## ABOUT THIS EXERCISE
Repeat precisely the span of lines below that opens with the line containing "At the DFT (r2SCAN) level, the B2" and closes with the line containing "According to DFT (r2SCAN), the O8", both included.
___
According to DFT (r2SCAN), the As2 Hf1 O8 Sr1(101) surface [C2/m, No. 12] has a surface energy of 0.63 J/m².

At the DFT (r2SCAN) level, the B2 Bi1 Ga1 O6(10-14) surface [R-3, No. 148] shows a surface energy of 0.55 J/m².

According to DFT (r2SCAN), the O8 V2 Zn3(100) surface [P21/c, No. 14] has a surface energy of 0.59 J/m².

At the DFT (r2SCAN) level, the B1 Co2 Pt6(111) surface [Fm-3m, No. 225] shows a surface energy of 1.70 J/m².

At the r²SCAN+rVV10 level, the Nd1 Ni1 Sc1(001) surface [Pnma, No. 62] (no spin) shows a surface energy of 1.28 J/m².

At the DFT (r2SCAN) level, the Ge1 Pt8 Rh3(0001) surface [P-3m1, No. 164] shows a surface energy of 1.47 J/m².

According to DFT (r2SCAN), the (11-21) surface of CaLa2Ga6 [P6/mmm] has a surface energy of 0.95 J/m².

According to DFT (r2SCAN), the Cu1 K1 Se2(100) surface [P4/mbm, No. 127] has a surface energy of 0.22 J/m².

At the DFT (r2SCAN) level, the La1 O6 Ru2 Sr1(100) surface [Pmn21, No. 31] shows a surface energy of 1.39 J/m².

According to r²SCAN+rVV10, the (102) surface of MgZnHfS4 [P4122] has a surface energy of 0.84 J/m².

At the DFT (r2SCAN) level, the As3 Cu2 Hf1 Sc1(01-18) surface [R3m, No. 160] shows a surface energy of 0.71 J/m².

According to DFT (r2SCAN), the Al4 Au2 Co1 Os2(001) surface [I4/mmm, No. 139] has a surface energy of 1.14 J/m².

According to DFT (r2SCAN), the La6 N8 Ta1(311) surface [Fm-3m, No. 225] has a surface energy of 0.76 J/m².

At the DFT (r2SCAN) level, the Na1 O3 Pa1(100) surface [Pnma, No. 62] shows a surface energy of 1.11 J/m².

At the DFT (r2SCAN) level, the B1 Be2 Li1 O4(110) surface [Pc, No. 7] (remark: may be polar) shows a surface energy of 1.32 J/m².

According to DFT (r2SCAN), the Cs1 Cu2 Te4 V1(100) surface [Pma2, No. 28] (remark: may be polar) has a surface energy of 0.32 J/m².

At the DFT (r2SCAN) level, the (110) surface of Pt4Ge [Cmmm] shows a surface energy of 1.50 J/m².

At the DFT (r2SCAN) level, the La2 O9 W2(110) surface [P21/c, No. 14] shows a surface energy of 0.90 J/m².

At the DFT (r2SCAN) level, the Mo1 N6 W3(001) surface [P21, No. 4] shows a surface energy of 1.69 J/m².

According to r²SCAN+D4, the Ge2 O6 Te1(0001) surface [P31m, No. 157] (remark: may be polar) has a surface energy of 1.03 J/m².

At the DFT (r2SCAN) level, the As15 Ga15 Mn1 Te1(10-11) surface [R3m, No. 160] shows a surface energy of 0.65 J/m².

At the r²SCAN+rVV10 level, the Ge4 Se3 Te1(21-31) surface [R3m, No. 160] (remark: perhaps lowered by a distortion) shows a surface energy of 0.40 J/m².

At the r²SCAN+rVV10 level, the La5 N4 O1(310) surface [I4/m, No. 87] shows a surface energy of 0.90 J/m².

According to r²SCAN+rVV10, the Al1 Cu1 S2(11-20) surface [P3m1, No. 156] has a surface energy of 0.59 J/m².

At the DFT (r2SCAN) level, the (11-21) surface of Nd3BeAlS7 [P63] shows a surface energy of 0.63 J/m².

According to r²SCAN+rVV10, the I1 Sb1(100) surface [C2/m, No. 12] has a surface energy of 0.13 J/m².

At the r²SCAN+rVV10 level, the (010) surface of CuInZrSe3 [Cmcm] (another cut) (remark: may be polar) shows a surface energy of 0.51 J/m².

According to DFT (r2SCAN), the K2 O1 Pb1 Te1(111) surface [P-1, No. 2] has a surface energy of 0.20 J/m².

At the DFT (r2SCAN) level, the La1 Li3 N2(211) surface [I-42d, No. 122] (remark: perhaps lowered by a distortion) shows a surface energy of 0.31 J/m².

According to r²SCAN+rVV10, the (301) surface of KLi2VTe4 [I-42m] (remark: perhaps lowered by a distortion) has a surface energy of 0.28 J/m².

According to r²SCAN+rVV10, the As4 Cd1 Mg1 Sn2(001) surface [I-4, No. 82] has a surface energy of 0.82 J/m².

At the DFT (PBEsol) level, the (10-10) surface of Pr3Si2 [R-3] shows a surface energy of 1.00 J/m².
___
## WRITTEN SOLUTION
At the DFT (r2SCAN) level, the B2 Bi1 Ga1 O6(10-14) surface [R-3, No. 148] shows a surface energy of 0.55 J/m².

According to DFT (r2SCAN), the O8 V2 Zn3(100) surface [P21/c, No. 14] has a surface energy of 0.59 J/m².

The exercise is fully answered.